→ **TASK ITEM**: Write out exactly the lines below that run from the one containing "Answer: thermodynamic threshold (T = 0 K) 2.16" through the one containing "Answer: thermodynamic threshold (T = 0 K) 11.16", both included, with no other lines.

── INPUT RECORDS

Task: estimate the r²SCAN-D4//ωB97X-D3(BJ) result for the gas-phase DEA reaction SiH₂FCl + e⁻ → SiH₂Cl⁻ + F (remark: not checked against measurements).
Answer: thermodynamic threshold (T = 0 K) 4.73 eV

Task: estimate the PBE0-D3(BJ)//ωB97X-D3(BJ) result for the dipolar dissociation (DD) channel e⁻ + MgF(OH) → [OH]⁻ + [MgF]⁺ + e⁻ (gas phase) (remark: not checked against measurements).
Answer: thermodynamic threshold (T = 0 K) 10.77 eV

Task: estimate the CCSD(T)//ωB97X-D3(BJ) result for the gas-phase dissociative ionization e⁻ + Ta(NEtMe) → Ta⁺ + NEtMe + 2 e⁻ (remark: not checked against measurements; an atom's spin-orbit lowering may be too small).
Answer: thermodynamic threshold (T = 0 K) 11.17 eV

Task: estimate the r²SCAN-D4//ωB97X-D3(BJ) result for loss of a neutral Ir atom on electron ionization of gaseous Ir(OH) to leave OH⁺ and 2 free electrons (remark: not checked against measurements).
Answer: thermodynamic threshold (T = 0 K) 16.49 eV

Q: What does r²SCAN-D4//ωB97X-D3(BJ) give for F⁻ formation from gaseous TaF₅(AsH₃) by electron-induced ion-pair dissociation, leaving TaF₄(AsH₃)⁺ (remark: not checked against measurements)?
A: The thermodynamic threshold (T = 0 K) is 9.52 eV.

Task: estimate the PBE0-D3(BJ)//ωB97X-D3(BJ) result for the gas-phase dissociative electron attachment e⁻ + SnMe3(NEt2) → SnMe2(NEt2)⁻ + CH3 (remark: not checked against measurements).
Answer: thermodynamic threshold (T = 0 K) 1.14 eV

Task: estimate the CCSD(T)//ωB97X-D3(BJ) result for the gas-phase electron-impact dissociative ionization SiF₂Br + e⁻ → Br⁺ + SiF₂ + 2e⁻ (remark: not checked against measurements).
Answer: thermodynamic threshold (T = 0 K) 13.52 eV

Q: What does PBE0-D3(BJ)//ωB97X-D3(BJ) give for the gas-phase dissociative electron attachment e⁻ + AlMe(NMe2)2 → Al(NMe2)2⁻ + CH3 (remark: not checked against measurements)?
A: The thermodynamic threshold (T = 0 K) is 2.36 eV.

Q: What does PBE0-D3(BJ)//ωB97X-D3(BJ) give for dissociative electron capture by gaseous IrOCl₄ to give IrCl₄ + O⁻ (remark: not checked against measurements)?
A: The thermodynamic threshold (T = 0 K) is 1.56 eV.

Q: What does r²SCAN-D4//ωB97X-D3(BJ) give for the gas-phase ion-pair formation e⁻ + WCp → W⁺ + Cp⁻ + e⁻ (remark: not checked against measurements; a ground state's spin is unsure; a structure keeps a stray imaginary mode)?
A: The thermodynamic threshold (T = 0 K) is 9.41 eV.

Task: estimate the ωB97M-V//ωB97X-D3(BJ) result for dissociative electron capture by gaseous BF(OH₂) to give B(OH₂) + F⁻ (remark: not checked against measurements; the neutral has a lower form).
Answer: thermodynamic threshold (T = 0 K) 4.37 eV

Q: What does ωB97M-V//ωB97X-D3(BJ) give for gas-phase NH₂⁺ formation via e⁻ + BCl(NH₂) → BCl + NH₂⁺ + 2e⁻ (remark: not checked against measurements)?
A: The thermodynamic threshold (T = 0 K) is 15.09 eV.

Q: What does PBE0-D3(BJ)//ωB97X-D3(BJ) give for the gas-phase ion-pair formation e⁻ + WF5(SH) → WF5⁺ + SH⁻ + e⁻ (remark: not checked against measurements)?
A: The thermodynamic threshold (T = 0 K) is 9.18 eV.

Q: What does r²SCAN-D4//ωB97X-D3(BJ) give for the gas-phase ion-pair formation e⁻ + AcOEt → OAc⁻ + C2H5⁺ + e⁻ (parent molecule: ethyl acetate) (remark: not checked against measurements)?
A: The thermodynamic threshold (T = 0 K) is 8.67 eV.

Task: estimate the r²SCAN-D4//ωB97X-D3(BJ) result for the gas-phase DEA reaction GaH(PH₃) + e⁻ → Ga(PH₃)⁻ + H (remark: not checked against measurements).
Answer: thermodynamic threshold (T = 0 K) 2.16 eV

Task: estimate the ωB97M-V//ωB97X-D3(BJ) result for the gas-phase ion-pair formation e⁻ + CHF2OCH3 → CHF2OCH2⁺ + H⁻ + e⁻ (parent molecule: difluoromethyl methyl ether) (remark: not checked against measurements).
Answer: thermodynamic threshold (T = 0 K) 11.16 eV

Task: estimate the B2GP-PLYP-D3(BJ)//ωB97X-D3(BJ) result for the gas-phase dissociative electron attachment e⁻ + ZnMe(OSiH3) → ZnMe + SiH3O⁻ (remark: not checked against measurements).
Answer: thermodynamic threshold (T = 0 K) 1.55 eV

Task: estimate the PBE0-D3(BJ)//ωB97X-D3(BJ) result for gas-phase NCO⁺ formation via e⁻ + MoCl₅(NCO) → MoCl₅ + NCO⁺ + 2e⁻ (remark: not checked against measurements).
Answer: thermodynamic threshold (T = 0 K) 13.39 eV

Q: What does CCSD(T)//ωB97X-D3(BJ) give for the gas-phase dissociative electron attachment e⁻ + AlMe2(SiCl3) → AlMe(SiCl3) + CH3⁻ (remark: not checked against measurements)?
A: The thermodynamic threshold (T = 0 K) is 3.43 eV.

Q: What does CCSD(T)//ωB97X-D3(BJ) give for the gas-phase dissociative electron attachment e⁻ + SnMe(OH)2 → Sn(OH)2 + CH3⁻ (remark: not checked against measurements)?
A: The thermodynamic threshold (T = 0 K) is 0.68 eV.

Q: What does ωB97M-V//ωB97X-D3(BJ) give for the gas-phase dissociative ionization e⁻ + In(OEt) → In⁺ + OEt + 2 e⁻ (remark: not checked against measurements; a structure keeps a stray imaginary mode)?
A: The thermodynamic threshold (T = 0 K) is 9.09 eV.

Q: What does CCSD(T)//ωB97X-D3(BJ) give for the gas-phase ion-pair formation e⁻ + GaCl(NH2)2 → Ga(NH2)2⁺ + Cl⁻ + e⁻ (remark: not checked against measurements)?
A: The thermodynamic threshold (T = 0 K) is 7.71 eV.

Task: estimate the CCSD(T)//ωB97X-D3(BJ) result for the gas-phase dissociative ionization e⁻ + B(NMe3) → B + NMe3⁺ + 2 e⁻ (remark: not checked against measurements).
Answer: thermodynamic threshold (T = 0 K) 8.73 eV

Q: What does r²SCAN-D4//ωB97X-D3(BJ) give for the gas-phase DEA reaction PFBr₂ + e⁻ → PFBr⁻ + Br (remark: not checked against measurements)?
A: The thermodynamic threshold (T = 0 K) is 1.64 eV.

────

→ **OUTPUT OF THE TASK**:
Answer: thermodynamic threshold (T = 0 K) 2.16 eV

Task: estimate the ωB97M-V//ωB97X-D3(BJ) result for the gas-phase ion-pair formation e⁻ + CHF2OCH3 → CHF2OCH2⁺ + H⁻ + e⁻ (parent molecule: difluoromethyl methyl ether) (remark: not checked against measurements).
Answer: thermodynamic threshold (T = 0 K) 11.16 eV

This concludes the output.